[Assignment] Repeat the records below exactly as they appear.

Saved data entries
[Start of section]

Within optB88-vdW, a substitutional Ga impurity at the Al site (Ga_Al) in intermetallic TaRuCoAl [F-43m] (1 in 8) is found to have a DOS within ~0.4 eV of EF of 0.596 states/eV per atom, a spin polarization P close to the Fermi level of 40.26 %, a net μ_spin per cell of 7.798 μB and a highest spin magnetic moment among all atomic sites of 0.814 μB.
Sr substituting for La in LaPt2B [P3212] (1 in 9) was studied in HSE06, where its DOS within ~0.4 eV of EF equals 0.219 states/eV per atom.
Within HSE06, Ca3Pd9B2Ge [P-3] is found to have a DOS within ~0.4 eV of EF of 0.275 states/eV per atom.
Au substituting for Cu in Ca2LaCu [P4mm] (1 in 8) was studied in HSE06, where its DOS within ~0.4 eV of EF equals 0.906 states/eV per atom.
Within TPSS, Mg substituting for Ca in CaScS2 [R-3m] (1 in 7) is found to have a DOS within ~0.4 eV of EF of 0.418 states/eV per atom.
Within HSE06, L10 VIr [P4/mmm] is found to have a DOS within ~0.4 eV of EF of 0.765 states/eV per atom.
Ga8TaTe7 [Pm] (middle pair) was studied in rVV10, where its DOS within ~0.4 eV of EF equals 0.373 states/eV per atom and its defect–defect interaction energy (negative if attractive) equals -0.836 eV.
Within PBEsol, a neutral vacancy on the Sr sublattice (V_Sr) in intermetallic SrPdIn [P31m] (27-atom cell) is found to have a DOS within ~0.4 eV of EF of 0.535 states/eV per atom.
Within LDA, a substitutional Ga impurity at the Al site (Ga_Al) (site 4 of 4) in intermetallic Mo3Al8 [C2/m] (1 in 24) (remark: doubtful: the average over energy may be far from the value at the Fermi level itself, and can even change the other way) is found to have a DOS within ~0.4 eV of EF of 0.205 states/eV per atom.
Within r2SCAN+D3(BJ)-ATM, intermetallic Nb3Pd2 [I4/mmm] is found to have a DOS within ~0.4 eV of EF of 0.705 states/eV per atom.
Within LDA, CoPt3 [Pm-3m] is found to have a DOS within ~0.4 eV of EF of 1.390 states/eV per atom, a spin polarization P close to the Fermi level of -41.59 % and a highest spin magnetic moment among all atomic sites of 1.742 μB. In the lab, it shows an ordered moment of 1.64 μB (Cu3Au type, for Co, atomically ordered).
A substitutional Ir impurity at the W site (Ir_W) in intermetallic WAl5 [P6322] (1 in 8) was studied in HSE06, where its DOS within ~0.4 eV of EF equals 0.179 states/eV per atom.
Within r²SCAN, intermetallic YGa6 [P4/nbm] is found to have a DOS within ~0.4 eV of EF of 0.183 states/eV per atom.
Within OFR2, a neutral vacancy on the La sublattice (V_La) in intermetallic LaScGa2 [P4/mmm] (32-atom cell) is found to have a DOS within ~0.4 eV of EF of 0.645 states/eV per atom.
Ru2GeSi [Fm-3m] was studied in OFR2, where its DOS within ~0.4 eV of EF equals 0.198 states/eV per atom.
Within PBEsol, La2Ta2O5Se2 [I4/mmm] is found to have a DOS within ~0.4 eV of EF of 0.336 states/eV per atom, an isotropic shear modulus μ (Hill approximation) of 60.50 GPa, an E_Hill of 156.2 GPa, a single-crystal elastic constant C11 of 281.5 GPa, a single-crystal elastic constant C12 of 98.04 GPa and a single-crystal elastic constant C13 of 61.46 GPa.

[End of section]

[Exercise answer]
Within optB88-vdW, a substitutional Ga impurity at the Al site (Ga_Al) in intermetallic TaRuCoAl [F-43m] (1 in 8) is found to have a DOS within ~0.4 eV of EF of 0.596 states/eV per atom, a spin polarization P close to the Fermi level of 40.26 %, a net μ_spin per cell of 7.798 μB and a highest spin magnetic moment among all atomic sites of 0.814 μB.
Sr substituting for La in LaPt2B [P3212] (1 in 9) was studied in HSE06, where its DOS within ~0.4 eV of EF equals 0.219 states/eV per atom.
Within HSE06, Ca3Pd9B2Ge [P-3] is found to have a DOS within ~0.4 eV of EF of 0.275 states/eV per atom.
Au substituting for Cu in Ca2LaCu [P4mm] (1 in 8) was studied in HSE06, where its DOS within ~0.4 eV of EF equals 0.906 states/eV per atom.
Within TPSS, Mg substituting for Ca in CaScS2 [R-3m] (1 in 7) is found to have a DOS within ~0.4 eV of EF of 0.418 states/eV per atom.
Within HSE06, L10 VIr [P4/mmm] is found to have a DOS within ~0.4 eV of EF of 0.765 states/eV per atom.
Ga8TaTe7 [Pm] (middle pair) was studied in rVV10, where its DOS within ~0.4 eV of EF equals 0.373 states/eV per atom and its defect–defect interaction energy (negative if attractive) equals -0.836 eV.
Within PBEsol, a neutral vacancy on the Sr sublattice (V_Sr) in intermetallic SrPdIn [P31m] (27-atom cell) is found to have a DOS within ~0.4 eV of EF of 0.535 states/eV per atom.
Within LDA, a substitutional Ga impurity at the Al site (Ga_Al) (site 4 of 4) in intermetallic Mo3Al8 [C2/m] (1 in 24) (remark: doubtful: the average over energy may be far from the value at the Fermi level itself, and can even change the other way) is found to have a DOS within ~0.4 eV of EF of 0.205 states/eV per atom.
Within r2SCAN+D3(BJ)-ATM, intermetallic Nb3Pd2 [I4/mmm] is found to have a DOS within ~0.4 eV of EF of 0.705 states/eV per atom.
Within LDA, CoPt3 [Pm-3m] is found to have a DOS within ~0.4 eV of EF of 1.390 states/eV per atom, a spin polarization P close to the Fermi level of -41.59 % and a highest spin magnetic moment among all atomic sites of 1.742 μB. In the lab, it shows an ordered moment of 1.64 μB (Cu3Au type, for Co, atomically ordered).
A substitutional Ir impurity at the W site (Ir_W) in intermetallic WAl5 [P6322] (1 in 8) was studied in HSE06, where its DOS within ~0.4 eV of EF equals 0.179 states/eV per atom.
Within r²SCAN, intermetallic YGa6 [P4/nbm] is found to have a DOS within ~0.4 eV of EF of 0.183 states/eV per atom.
Within OFR2, a neutral vacancy on the La sublattice (V_La) in intermetallic LaScGa2 [P4/mmm] (32-atom cell) is found to have a DOS within ~0.4 eV of EF of 0.645 states/eV per atom.
Ru2GeSi [Fm-3m] was studied in OFR2, where its DOS within ~0.4 eV of EF equals 0.198 states/eV per atom.
Within PBEsol, La2Ta2O5Se2 [I4/mmm] is found to have a DOS within ~0.4 eV of EF of 0.336 states/eV per atom, an isotropic shear modulus μ (Hill approximation) of 60.50 GPa, an E_Hill of 156.2 GPa, a single-crystal elastic constant C11 of 281.5 GPa, a single-crystal elastic constant C12 of 98.04 GPa and a single-crystal elastic constant C13 of 61.46 GPa.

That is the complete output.